Aim of the exercise — Using the records that appear below, write out exactly the lines from the one with "U by element, polymorph" through the one with "xz2 z(x2-y2) y(3x2-y2)", keeping both end lines.

Records supplied —
# Simulated properties of Ra2HoIn2I13, polymorph S6

The nominal charges in Ra2HoIn2I13 are Ra +2, Ho +3, In +3 and I -1. A structure search gave the polymorphs and their orderings their names. PET-MAD and PET-OMat are open learned potentials, and are named wherever they're used. Our DFT code, like VASP, is a plane-wave DFT code. These logs supplement a report on the compound, whose other calculations supply the inputs that aren't derived here.

S6, an ordered state, as partly relaxed in r²SCAN+rVV10 with no U, in fractional coordinates:
P1; a 11.354, b 11.385, c 20.175, α 90.9, β 93.7, γ 101.5
Ra 0.140 0.125 0.408
Ra 0.816 0.806 0.546
Ra 0.482 0.453 0.704
Ra 0.196 0.174 0.885
Ra 0.845 0.807 0.086
Ra 0.488 0.462 0.200
Ho 0.814 0.841 0.325
Ho 0.136 0.186 0.659
Ho 0.530 0.529 0.982
In 0.515 0.098 0.290
In 0.939 0.231 0.058
In 0.852 0.434 0.634
In 0.250 0.550 0.384
In 0.228 0.792 0.957
In 0.581 0.885 0.719
I 0.025 0.404 0.385
I 0.627 0.691 0.399
I 0.987 0.003 0.244
I 0.814 0.043 0.422
I 0.808 0.634 0.232
I 0.416 0.007 0.403
I 0.613 0.996 0.599
I 0.694 0.297 0.289
I 0.023 0.367 0.168
I 0.017 0.779 0.406
I 0.603 0.907 0.239
I 0.659 0.471 0.550
I 0.391 0.374 0.372
I 0.361 0.731 0.699
I 0.957 0.064 0.746
I 0.292 0.325 0.560
I 0.168 0.401 0.752
I 0.126 0.977 0.565
I 0.765 0.355 0.750
I 0.953 0.330 0.935
I 0.025 0.633 0.624
I 0.318 0.682 0.497
I 0.347 0.120 0.731
I 0.924 0.247 0.570
I 0.076 0.844 0.857
I 0.735 0.719 0.716
I 0.720 0.079 0.069
I 0.317 0.371 0.041
I 0.734 0.691 0.926
I 0.511 0.710 0.088
I 0.507 0.345 0.873
I 0.113 0.677 0.060
I 0.277 0.655 0.263
I 0.390 0.001 0.983
I 0.625 0.006 0.835
I 0.698 0.432 0.072
I 0.345 0.632 0.894
I 0.346 0.141 0.196
I 0.079 0.054 0.045
Ra has 7 to 9 I at 3.52–3.93 Å; Ho has 6 I at 2.91–3.11 Å; In has 4 I at 2.67–2.83 Å.
By those neighbours, the Ra polyhedra share corners, edges and faces with one another and form sheets; no two Ho share an anion; no two In share an anion. All the bonds between cations and anions together form a three-dimensional network.

A calculation below may use another cell or other axes, or relax the structure again.

## Magnetism of Ra2HoIn2I13, polymorph S6

These runs look for the magnetic ground state. They fix a Hubbard U, try several fillings of the open shells, and go on to compare spin orders where there are any to compare.

Starting structure, polymorph S6, from a relaxation in r²SCAN+rVV10 that didn't meet its tolerances
atoms  volume (Å³ an atom)
54     47.194

Our DFT code, linear response in r²SCAN+U, polymorph S6, in a first state, with U in = Ho 4.0 eV, cell repeated 1×1×1
Crystal: 54 atoms, lattice volume = 2548.463 Å³
The response gave no U.

Mean energy of the shell's filled levels (eV), polymorph S6, and the U at which r²SCAN+U meets HSE06: U in + (HSE06 − at U in) / (at U in + 1 − at U in)
element  measured from                      HSE06   at U in  at U in + 1  U (eV)
Ho       the mean of the filled I p levels  -4.843  -4.803   -5.394       4.07

Our DFT code, linear response in r²SCAN+U, polymorph S6, in the lowest state of the search below, with U in = Ho 4.07 eV, cell repeated 1×1×1
Crystal: 54 atoms, lattice volume = 2548.463 Å³
Ho (atom 45 and its equivalents): n₀ = 10.0082, χ₀ = -0.0288 eV⁻¹, χ = -0.0281 eV⁻¹, U = 0.869 eV
Ho (atom 46 and its equivalents): n₀ = 10.0077, χ₀ = -0.0288 eV⁻¹, χ = -0.0281 eV⁻¹, U = 0.844 eV
Ho (atom 47 and its equivalents): n₀ = 10.0068, χ₀ = -0.0282 eV⁻¹, χ = -0.0276 eV⁻¹, U = 0.819 eV

Mean energy of the shell's filled levels (eV), polymorph S6, and the U at which r²SCAN+U meets HSE06: U in + (HSE06 − at U in) / (at U in + 1 − at U in)
element  measured from                      HSE06   at U in  at U in + 1  U (eV)
Ho       the mean of the filled I p levels  -4.843  -4.821   -5.415       4.11

U by element, polymorph S6. The U used comes from the state before the last search, as the mean over that element's sites, and the last column is how far it moves when recalculated in that search's lowest state
element  U used (eV)  from              change (eV)
Ho       4.07         matched to HSE06  0.04

Occupation-matrix control in r²SCAN+U, polymorph S6, Ho with 10 electrons: 63 of 63 starts converged (its two orbital bases give 63 distinct high-spin fillings), and the lowest 10 are listed.

start                                                                          above lowest (eV an ion)  gap (eV)  moments (μB)
↑ z3 xz2 yz2 z(x2-y2) xyz x(x2-3y2) y(3x2-y2), ↓ xz2 x(x2-3y2) y(3x2-y2)       0.0000                    2.56      Ho |m| 4.01 to 4.01
↑ z3 xz2 yz2 z(x2-y2) xyz x(x2-3y2) y(3x2-y2), ↓ xz2 z(x2-y2) xyz              0.0003                    2.55      Ho |m| 4.01 to 4.01
↑ z3 xz2 yz2 z(x2-y2) xyz x(x2-3y2) y(3x2-y2), ↓ xz2 z(x2-y2) y(3x2-y2)        0.0007                    2.55      Ho |m| 4.01 to 4.01
↑ z3 xz2 yz2 z(x2-y2) xyz x(x2-3y2) y(3x2-y2), ↓ z3 xz2 y(3x2-y2)              0.0007                    2.55      Ho |m| 4.01 to 4.01
↑ z3 xz2 yz2 z(x2-y2) xyz x(x2-3y2) y(3x2-y2), ↓ yz2 x(x2-3y2) y(3x2-y2)       0.0010                    2.55      Ho |m| 4.01 to 4.01
↑ z3 xz2 yz2 z(x2-y2) xyz x(x2-3y2) y(3x2-y2), ↓ z3 xz2 yz2                    0.0013                    2.54      Ho |m| 4.01 to 4.01
↑ z3 xz2 yz2 z(x2-y2) xyz x(x2-3y2) y(3x2-y2), ↓ yz2 z(x2-y2) x(x2-3y2)        0.0015                    2.54      Ho |m| 4.01 to 4.01
↑ z3 xz2 yz2 z(x2-y2) xyz x(x2-3y2) y(3x2-y2), ↓ z3 yz2 x(x2-3y2)              0.0015                    2.54      Ho |m| 4.01 to 4.01
↑ z3 xz2 yz2 z(x2-y2) xyz x(x2-3y2) y(3x2-y2), ↓ z(x2-y2) x(x2-3y2) y(3x2-y2)  0.0227                    2.45      Ho |m| 4.01 to 4.01
↑ z3 xz2 yz2 z(x2-y2) xyz x(x2-3y2) y(3x2-y2), ↓ xz2 yz2 z(x2-y2)              0.0228                    2.45      Ho |m| 4.01 to 4.01

The routes to the ground state at that U, polymorph S6. Each is named for its start, which the run is free to leave. The fillings tried have the nominal charge's count of electrons, or one within an electron of it. Where none of them beat the state that the search began with, an element's lowest filling is that state's
route                          E (eV)         gap (eV)  moments (μB)
lowest of all                  -453533.89476  2.56      Ho +4.01,+4.01,+4.01
each element's lowest filling  -453533.89475  2.56      Ho +4.01,+4.01,+4.01
Our code's search              -453533.89469  2.56      Ho +4.01,+4.01,+4.01
U-ramping                      not converged            none

Unlike fillings after relaxation of the cell and atoms in r²SCAN+U+D4, polymorph S6. The spin orders are calculated on filling 1
state      atoms  volume (Å³ an atom)  space group  E (eV)         gap (eV)  moments (μB)
filling 1  54     48.176               P1           -453539.6675   2.53      Ho +4.02,+4.01,+4.02
filling 2  54     48.178               P1           -453539.59678  2.402     Ho +4.01,+4.01,+4.01

The same in HSE06+D4, polymorph S6
state      E (eV)         gap (eV)  moments (μB)
filling 1  -452999.03204  3.127     Ho +4.00,+4.00,+4.00
filling 2  -452999.02648  3.127     Ho +4.00,+4.00,+4.00

The primitive cell to which the supercells and wavevectors below refer, and its spins, polymorph S6
a =  11.4985  -0.0434   0.0600  (Å; length 11.499)
b =  -2.3490  11.1942   0.0075  (Å; length 11.438)
c =  -1.2237  -0.5528  20.2199  (Å; length 20.264)
element  fractional position   moment (μB)
Ho       0.8129 0.8434 0.3249  +4.01
Ho       0.1347 0.1877 0.6604  +4.01
Ho       0.5281 0.5305 0.9827  +4.02

Collinear spin orders in r²SCAN+U, polymorph S6, with the occupation matrices held (which in tests changed such energies by up to about a third): the lowest 14 of 27, each against parallel spins in its own supercell (rows of the matrix on the primitive cell)
supercell    spins   above parallel (meV a primitive cell)  gap (eV)
200/010/001  uudddu  -0.070                                 2.53
100/020/001  uudddu  -0.068                                 2.53
100/010/002  ududud  -0.068                                 2.53
101/011/002  ududud  -0.068                                 2.53
100/011/002  uuuddd  -0.052                                 2.53
101/010/002  uuuddd  -0.052                                 2.54
100/010/001  udd     -0.050                                 2.53
101/010/002  ududud  -0.046                                 2.54
101/010/002  uudddu  -0.045                                 2.54
100/011/002  ududud  -0.044                                 2.53
100/010/001  uud     -0.044                                 2.53
100/011/002  uudddu  -0.043                                 2.53
100/010/001  udu     -0.043                                 2.53
110/020/001  uudddu  -0.042                                 2.53

The order that is called the lowest from here on, polymorph S6
ududud in 100/010/002
It lies 0.002 meV a primitive cell above uudddu in 200/010/001, and is taken because a near-tie goes to the earlier supercell in a fixed list, and to parallel spins.

Heisenberg fit, E = −Σ J s·s′ over pairs of unit spins within 12.75 Å, polymorph S6: 27 orders, rms energy 0.042 meV, rms miss of an order that is left out 0.002 meV
pair   distance (Å)  pairs a cell  J (meV)  error (meV)
Ho–Ho  7.97–7.97     1             -0.013   0.000
Ho–Ho  8.11–8.11     1             -0.012   0.000
Ho–Ho  8.19–8.19     1             -0.009   0.000
Ho–Ho  11.06–11.06   1             -0.000   0.000
Ho–Ho  11.24–11.24   1             -0.000   0.000
Ho–Ho  11.42–11.42   1             -0.000   0.000
Ho–Ho  11.44–11.44   3             -0.000   0.000
Ho–Ho  11.49–11.50   5             -0.000   0.000
Ho–Ho  11.85–11.85   1             -0.000   0.000
Ho–Ho  12.09–12.10   2             -0.000   0.000
Ho–Ho  12.58–12.58   1             -0.000   0.000

Our DFT code, HSE06, polymorph S6, the lowest order, run in supercell 100/010/002
Crystal: 108 atoms, lattice volume = 5203.055 Å³
Magnetization: 0.0000 μB (924.0000 up, 924.0000 down)
Absolute magnetization: 24.4939 μB (∫|ρ↑−ρ↓|, with the PAW one-centre terms)
E sigma→0 (E₀):  -905969.321884 eV

Our DFT code, HSE06, polymorph S6, a rival (udd in 100/010/001), run in supercell 100/010/002
Crystal: 108 atoms, lattice volume = 5203.055 Å³
Magnetization: -8.0000 μB (920.0000 up, 928.0000 down)
Absolute magnetization: 24.4948 μB (∫|ρ↑−ρ↓|, with the PAW one-centre terms)
E sigma→0 (E₀):  -905969.321862 eV

That rival above the lowest order, polymorph S6. It is the closest among the orders that fit one supercell with the lowest, kept their moments before the hybrid and differ from it in the fitted pairs' alignments. The hybrid's difference is rounded to a hundredth of a meV
functional  meV a primitive cell
r²SCAN+U    0.018
HSE06       0.010
other orders that lie below that rival in r²SCAN+U and weren't run in HSE06: 5, the nearest within 0.000 meV of the lowest

No Monte Carlo for polymorph S6, as the fit doesn't determine the couplings: the orders' rms energy is under a tenth of a meV
range of the orders' energies, a spin, over k_B (K): 0.272

The lowest order after its own relaxation in r²SCAN+U+D4, polymorph S6. A supercell has its own k-mesh, so this energy doesn't compare with the primitive cell's
state         atoms  volume (Å³ an atom)  space group  E (eV)         gap (eV)  moments (μB)
lowest order  108    48.176               P1           -907079.33893  2.533     Ho +4.02,-4.01,+4.02,-4.02,+4.01,-4.02

Our DFT code, high-frequency dielectric tensor by linear response in HSE06, polymorph S6, and the hybrid's share of exact exchange
  3.368    0.078   -0.025
  0.078    3.454   -0.015
 -0.025   -0.015    3.604
3 / trace = 3 / 10.425 = 0.288
Our DFT code warned that the k-mesh looks too coarse for this response.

Expected output —
U by element, polymorph S6. The U used comes from the state before the last search, as the mean over that element's sites, and the last column is how far it moves when recalculated in that search's lowest state
element  U used (eV)  from              change (eV)
Ho       4.07         matched to HSE06  0.04

Occupation-matrix control in r²SCAN+U, polymorph S6, Ho with 10 electrons: 63 of 63 starts converged (its two orbital bases give 63 distinct high-spin fillings), and the lowest 10 are listed.

start                                                                          above lowest (eV an ion)  gap (eV)  moments (μB)
↑ z3 xz2 yz2 z(x2-y2) xyz x(x2-3y2) y(3x2-y2), ↓ xz2 x(x2-3y2) y(3x2-y2)       0.0000                    2.56      Ho |m| 4.01 to 4.01
↑ z3 xz2 yz2 z(x2-y2) xyz x(x2-3y2) y(3x2-y2), ↓ xz2 z(x2-y2) xyz              0.0003                    2.55      Ho |m| 4.01 to 4.01
↑ z3 xz2 yz2 z(x2-y2) xyz x(x2-3y2) y(3x2-y2), ↓ xz2 z(x2-y2) y(3x2-y2)        0.0007                    2.55      Ho |m| 4.01 to 4.01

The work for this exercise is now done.